**Problem requirements**
Copy out every line of the data that has the word "random" somewhere in it.

**Records**
>>

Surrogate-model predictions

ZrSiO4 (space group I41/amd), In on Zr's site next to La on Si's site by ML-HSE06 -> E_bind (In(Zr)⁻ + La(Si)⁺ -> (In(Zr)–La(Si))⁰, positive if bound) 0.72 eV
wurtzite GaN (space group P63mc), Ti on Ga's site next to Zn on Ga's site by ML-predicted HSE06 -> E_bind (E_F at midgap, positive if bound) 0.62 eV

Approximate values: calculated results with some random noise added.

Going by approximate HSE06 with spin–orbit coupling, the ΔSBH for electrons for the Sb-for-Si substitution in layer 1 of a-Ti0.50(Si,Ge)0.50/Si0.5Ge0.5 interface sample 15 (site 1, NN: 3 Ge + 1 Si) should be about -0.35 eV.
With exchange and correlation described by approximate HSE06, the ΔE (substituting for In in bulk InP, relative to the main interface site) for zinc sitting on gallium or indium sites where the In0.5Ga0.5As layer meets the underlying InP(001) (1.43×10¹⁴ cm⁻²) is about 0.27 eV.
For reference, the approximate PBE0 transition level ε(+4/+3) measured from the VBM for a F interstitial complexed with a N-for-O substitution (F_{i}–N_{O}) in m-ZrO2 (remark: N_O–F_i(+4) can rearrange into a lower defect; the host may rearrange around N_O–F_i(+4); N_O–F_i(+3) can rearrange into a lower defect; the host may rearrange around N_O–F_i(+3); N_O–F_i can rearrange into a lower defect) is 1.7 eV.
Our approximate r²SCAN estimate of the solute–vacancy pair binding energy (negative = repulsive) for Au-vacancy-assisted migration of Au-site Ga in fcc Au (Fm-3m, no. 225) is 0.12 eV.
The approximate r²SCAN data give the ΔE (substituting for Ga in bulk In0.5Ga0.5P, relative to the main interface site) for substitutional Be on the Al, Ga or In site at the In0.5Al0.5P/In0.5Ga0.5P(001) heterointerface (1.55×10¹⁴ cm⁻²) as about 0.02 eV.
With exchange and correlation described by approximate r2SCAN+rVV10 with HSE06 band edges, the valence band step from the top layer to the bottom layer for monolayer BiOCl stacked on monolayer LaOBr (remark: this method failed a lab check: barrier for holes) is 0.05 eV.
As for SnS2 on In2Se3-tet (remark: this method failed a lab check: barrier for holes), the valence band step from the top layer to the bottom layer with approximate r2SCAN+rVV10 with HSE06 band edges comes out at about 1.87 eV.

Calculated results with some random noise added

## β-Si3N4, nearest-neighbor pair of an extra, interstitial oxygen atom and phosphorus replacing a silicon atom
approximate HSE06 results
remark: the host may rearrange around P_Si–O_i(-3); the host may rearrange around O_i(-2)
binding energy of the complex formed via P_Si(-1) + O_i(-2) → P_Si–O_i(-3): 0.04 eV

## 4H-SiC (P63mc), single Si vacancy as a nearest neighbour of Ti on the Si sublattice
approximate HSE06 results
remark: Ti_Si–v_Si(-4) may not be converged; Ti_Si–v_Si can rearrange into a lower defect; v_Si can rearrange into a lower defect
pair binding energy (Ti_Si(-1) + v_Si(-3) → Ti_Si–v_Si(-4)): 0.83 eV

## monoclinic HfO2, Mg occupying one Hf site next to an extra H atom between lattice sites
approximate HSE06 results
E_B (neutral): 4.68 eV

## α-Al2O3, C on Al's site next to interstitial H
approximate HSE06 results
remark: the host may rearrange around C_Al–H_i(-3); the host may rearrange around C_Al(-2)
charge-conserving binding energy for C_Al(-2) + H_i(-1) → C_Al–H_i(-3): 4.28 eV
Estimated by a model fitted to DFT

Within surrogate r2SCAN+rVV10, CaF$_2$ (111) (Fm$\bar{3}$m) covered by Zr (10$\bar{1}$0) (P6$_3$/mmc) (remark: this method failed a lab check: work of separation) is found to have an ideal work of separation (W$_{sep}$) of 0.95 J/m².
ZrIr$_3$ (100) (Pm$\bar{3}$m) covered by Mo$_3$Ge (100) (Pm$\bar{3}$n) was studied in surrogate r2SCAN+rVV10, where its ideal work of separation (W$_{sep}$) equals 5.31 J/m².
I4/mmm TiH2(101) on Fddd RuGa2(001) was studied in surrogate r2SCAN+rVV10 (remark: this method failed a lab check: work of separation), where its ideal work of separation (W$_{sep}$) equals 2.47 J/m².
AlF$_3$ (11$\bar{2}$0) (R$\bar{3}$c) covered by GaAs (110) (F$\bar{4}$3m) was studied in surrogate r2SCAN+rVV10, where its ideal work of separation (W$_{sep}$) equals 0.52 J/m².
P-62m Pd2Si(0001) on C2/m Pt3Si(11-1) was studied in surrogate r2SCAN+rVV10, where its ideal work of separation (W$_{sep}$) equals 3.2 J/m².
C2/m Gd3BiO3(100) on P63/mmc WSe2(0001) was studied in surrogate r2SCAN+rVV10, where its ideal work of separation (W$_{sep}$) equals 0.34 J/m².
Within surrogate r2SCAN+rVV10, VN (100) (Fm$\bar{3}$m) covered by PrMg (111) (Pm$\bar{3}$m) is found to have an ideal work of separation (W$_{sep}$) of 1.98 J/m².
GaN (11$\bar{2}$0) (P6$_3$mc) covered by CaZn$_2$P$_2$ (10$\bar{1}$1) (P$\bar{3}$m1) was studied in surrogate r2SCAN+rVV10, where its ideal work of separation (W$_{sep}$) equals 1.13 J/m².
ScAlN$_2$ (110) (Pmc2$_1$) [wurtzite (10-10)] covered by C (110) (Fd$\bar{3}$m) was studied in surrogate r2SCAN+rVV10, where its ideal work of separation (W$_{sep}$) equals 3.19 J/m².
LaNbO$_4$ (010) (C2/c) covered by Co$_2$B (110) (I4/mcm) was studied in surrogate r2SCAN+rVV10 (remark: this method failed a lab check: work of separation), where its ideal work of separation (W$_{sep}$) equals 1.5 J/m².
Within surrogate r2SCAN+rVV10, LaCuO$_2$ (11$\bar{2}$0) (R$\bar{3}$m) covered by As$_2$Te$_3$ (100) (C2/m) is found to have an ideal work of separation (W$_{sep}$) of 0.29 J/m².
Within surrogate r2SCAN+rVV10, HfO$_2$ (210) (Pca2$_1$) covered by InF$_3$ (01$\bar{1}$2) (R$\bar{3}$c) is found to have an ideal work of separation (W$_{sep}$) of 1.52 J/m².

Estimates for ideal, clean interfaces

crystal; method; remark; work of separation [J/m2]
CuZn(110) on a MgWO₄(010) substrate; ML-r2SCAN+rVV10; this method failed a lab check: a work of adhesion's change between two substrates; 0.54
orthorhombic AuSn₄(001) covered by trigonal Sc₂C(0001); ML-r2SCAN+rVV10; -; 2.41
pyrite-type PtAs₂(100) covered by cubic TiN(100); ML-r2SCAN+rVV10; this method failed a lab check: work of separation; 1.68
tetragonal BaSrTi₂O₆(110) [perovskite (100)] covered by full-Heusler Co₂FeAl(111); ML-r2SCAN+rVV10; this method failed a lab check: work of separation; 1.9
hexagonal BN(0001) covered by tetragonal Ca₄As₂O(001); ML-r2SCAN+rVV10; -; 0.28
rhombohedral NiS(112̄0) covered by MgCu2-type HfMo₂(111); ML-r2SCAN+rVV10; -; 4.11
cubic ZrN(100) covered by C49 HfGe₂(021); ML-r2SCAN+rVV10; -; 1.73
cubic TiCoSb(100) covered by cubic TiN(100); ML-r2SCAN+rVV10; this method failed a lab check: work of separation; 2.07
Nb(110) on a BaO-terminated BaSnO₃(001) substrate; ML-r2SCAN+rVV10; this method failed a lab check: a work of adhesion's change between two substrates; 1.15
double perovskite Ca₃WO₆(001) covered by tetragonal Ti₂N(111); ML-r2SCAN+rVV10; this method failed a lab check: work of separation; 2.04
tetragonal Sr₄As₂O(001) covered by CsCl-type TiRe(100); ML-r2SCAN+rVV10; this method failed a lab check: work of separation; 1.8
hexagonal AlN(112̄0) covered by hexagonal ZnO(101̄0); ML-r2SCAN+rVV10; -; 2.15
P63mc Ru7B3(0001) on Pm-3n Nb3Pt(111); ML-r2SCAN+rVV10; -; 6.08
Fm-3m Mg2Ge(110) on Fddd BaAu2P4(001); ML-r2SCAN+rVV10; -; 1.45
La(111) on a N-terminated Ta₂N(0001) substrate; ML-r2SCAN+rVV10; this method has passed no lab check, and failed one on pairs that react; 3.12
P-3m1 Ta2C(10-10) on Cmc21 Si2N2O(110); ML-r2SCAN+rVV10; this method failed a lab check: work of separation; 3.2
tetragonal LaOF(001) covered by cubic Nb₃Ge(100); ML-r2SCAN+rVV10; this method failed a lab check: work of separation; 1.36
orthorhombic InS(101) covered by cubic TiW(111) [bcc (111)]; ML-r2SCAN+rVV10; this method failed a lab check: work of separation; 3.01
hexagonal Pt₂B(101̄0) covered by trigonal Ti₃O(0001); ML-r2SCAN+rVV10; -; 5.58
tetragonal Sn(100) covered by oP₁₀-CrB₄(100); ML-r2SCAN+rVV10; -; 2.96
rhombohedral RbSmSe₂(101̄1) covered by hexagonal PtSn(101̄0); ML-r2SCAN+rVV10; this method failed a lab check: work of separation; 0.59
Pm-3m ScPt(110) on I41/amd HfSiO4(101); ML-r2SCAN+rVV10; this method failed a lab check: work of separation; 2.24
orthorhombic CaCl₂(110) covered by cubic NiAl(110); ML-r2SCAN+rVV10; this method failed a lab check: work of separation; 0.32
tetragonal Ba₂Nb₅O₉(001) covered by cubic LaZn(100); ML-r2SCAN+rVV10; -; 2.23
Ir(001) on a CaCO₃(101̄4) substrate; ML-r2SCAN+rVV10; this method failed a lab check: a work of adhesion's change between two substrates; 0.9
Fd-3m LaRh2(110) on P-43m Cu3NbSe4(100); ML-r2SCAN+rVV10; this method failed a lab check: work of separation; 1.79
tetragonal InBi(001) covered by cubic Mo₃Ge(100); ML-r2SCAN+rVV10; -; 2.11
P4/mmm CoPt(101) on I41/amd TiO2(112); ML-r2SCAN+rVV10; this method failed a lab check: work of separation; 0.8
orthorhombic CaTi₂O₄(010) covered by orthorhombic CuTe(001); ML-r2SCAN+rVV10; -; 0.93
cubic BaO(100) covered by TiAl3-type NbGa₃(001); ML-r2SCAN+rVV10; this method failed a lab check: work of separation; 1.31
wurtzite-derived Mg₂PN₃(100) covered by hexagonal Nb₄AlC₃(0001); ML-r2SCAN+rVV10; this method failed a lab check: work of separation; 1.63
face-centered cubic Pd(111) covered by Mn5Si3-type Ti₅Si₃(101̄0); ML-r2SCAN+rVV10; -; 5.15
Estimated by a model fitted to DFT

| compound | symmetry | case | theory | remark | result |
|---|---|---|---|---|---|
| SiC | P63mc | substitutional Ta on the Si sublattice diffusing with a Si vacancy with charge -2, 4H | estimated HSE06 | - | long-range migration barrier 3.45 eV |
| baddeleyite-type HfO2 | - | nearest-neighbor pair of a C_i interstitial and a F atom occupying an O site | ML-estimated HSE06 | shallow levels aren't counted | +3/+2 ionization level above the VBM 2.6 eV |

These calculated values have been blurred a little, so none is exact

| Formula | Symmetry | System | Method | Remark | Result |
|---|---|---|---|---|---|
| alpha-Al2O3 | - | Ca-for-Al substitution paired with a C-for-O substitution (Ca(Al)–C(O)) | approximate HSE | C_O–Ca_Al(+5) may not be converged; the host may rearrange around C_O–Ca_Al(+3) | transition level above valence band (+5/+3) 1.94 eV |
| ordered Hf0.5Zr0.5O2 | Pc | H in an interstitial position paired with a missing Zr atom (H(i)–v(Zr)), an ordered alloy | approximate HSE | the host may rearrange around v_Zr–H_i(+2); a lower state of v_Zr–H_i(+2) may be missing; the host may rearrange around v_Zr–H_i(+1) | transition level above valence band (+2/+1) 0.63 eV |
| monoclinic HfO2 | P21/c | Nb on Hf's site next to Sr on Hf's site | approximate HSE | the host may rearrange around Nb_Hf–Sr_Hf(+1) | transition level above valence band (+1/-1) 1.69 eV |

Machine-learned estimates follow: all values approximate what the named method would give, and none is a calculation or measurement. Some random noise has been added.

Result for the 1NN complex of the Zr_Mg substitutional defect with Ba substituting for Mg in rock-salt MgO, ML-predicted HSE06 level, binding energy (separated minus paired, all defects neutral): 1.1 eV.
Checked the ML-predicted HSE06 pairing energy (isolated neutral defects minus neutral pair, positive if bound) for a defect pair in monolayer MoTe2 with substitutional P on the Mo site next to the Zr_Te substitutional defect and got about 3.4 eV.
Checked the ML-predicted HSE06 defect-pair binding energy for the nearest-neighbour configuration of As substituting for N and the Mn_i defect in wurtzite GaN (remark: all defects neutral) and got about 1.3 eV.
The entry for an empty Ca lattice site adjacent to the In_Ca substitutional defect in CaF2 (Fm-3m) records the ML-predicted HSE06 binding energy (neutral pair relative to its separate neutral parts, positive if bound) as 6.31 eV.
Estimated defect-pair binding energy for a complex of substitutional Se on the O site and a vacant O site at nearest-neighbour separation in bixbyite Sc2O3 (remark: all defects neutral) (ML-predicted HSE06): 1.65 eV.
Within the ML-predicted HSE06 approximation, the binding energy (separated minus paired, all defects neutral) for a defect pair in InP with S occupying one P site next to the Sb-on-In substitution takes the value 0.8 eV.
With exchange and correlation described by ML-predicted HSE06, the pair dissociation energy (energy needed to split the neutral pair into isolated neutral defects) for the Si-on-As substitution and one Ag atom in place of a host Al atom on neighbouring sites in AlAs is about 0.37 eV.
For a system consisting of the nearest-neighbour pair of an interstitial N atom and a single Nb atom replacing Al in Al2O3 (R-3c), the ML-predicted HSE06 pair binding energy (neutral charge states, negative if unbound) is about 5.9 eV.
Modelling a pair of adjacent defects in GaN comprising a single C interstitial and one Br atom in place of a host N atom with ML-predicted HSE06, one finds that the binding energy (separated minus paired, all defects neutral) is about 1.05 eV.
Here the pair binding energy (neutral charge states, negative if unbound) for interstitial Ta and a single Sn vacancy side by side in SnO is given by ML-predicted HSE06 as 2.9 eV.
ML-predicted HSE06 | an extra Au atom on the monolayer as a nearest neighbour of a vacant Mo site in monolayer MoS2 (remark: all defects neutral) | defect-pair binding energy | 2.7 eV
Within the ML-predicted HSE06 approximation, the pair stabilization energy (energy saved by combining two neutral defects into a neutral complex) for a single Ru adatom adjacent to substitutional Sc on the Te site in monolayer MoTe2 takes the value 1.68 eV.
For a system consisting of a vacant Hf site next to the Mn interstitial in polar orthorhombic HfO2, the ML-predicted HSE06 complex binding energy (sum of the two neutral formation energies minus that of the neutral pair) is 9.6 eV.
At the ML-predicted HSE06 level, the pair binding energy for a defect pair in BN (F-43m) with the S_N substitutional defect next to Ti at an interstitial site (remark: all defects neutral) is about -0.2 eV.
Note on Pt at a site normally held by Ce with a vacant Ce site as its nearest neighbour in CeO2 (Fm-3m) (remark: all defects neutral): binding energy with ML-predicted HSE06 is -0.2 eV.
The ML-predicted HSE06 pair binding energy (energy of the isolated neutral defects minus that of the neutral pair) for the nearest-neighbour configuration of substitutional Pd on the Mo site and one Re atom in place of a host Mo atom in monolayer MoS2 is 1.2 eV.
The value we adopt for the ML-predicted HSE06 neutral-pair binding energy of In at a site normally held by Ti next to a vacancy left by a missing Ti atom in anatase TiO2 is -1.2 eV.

<<

**Result**
Approximate values: calculated results with some random noise added.
Calculated results with some random noise added
Machine-learned estimates follow: all values approximate what the named method would give, and none is a calculation or measurement. Some random noise has been added.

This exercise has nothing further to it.